- What this task involves -
Using the data below, copy out all lines with the word "moved".

BEGIN

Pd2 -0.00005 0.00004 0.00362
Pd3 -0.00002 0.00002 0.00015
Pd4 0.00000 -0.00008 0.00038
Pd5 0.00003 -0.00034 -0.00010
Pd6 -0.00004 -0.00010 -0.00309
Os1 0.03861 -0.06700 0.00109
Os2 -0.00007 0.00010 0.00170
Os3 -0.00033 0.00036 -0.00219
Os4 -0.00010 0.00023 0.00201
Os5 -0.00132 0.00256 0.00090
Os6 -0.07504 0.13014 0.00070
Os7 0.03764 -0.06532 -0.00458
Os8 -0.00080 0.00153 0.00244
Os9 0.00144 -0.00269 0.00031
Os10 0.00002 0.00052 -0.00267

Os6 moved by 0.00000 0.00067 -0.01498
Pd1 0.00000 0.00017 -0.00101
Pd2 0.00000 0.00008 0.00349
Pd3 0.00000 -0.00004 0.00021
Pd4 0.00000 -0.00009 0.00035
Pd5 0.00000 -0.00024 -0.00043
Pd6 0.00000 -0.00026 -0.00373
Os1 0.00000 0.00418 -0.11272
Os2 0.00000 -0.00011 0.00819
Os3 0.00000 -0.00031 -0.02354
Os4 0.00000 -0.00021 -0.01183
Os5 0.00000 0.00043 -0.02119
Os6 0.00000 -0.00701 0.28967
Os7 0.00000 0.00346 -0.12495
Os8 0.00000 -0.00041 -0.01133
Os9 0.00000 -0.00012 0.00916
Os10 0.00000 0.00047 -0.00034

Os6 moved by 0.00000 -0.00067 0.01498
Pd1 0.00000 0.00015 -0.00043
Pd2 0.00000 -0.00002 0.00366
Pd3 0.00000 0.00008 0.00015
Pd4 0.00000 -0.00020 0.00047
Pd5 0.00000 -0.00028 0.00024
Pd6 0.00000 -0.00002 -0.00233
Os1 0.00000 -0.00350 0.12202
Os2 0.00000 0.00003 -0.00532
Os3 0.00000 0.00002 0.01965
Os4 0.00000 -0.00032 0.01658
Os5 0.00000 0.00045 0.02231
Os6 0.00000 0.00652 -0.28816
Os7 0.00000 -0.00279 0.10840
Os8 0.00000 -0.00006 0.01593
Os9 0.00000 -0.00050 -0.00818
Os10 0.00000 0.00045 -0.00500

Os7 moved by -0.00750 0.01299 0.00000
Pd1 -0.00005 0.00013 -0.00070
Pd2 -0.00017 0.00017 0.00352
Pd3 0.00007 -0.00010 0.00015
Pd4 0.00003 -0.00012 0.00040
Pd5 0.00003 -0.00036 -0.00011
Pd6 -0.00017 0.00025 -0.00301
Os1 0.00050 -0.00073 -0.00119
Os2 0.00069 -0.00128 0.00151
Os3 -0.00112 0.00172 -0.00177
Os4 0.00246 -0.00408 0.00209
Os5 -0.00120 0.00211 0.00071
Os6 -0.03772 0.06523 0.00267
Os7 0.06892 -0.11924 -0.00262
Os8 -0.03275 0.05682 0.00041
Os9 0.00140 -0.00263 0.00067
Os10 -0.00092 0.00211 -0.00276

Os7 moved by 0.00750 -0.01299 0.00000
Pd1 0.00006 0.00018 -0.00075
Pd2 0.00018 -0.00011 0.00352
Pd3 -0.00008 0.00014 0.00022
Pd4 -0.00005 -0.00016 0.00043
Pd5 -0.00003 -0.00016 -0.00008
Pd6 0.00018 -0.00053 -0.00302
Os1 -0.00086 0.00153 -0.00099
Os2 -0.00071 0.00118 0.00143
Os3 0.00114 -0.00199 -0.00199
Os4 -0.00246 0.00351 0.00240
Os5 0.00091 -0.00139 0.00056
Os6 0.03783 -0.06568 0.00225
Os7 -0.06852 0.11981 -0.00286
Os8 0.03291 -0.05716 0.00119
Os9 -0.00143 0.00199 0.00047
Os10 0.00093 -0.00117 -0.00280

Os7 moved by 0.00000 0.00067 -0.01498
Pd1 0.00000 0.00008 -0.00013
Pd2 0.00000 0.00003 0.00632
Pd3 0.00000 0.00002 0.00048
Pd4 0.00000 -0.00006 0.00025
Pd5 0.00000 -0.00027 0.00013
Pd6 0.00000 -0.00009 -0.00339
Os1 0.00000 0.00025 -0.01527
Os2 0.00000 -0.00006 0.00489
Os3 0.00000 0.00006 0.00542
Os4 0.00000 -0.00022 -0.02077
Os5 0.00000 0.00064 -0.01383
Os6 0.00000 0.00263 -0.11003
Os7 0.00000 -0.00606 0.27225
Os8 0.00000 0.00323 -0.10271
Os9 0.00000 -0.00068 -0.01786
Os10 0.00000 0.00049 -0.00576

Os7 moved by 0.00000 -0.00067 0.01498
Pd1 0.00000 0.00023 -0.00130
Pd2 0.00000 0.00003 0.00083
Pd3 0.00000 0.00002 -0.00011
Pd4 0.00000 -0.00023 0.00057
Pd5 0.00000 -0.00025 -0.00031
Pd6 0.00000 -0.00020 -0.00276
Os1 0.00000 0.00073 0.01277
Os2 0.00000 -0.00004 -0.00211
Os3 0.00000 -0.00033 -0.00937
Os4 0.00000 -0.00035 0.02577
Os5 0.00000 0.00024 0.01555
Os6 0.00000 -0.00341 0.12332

END

- Response area -
Os6 moved by 0.00000 0.00067 -0.01498
Os6 moved by 0.00000 -0.00067 0.01498
Os7 moved by -0.00750 0.01299 0.00000
Os7 moved by 0.00750 -0.01299 0.00000
Os7 moved by 0.00000 0.00067 -0.01498
Os7 moved by 0.00000 -0.00067 0.01498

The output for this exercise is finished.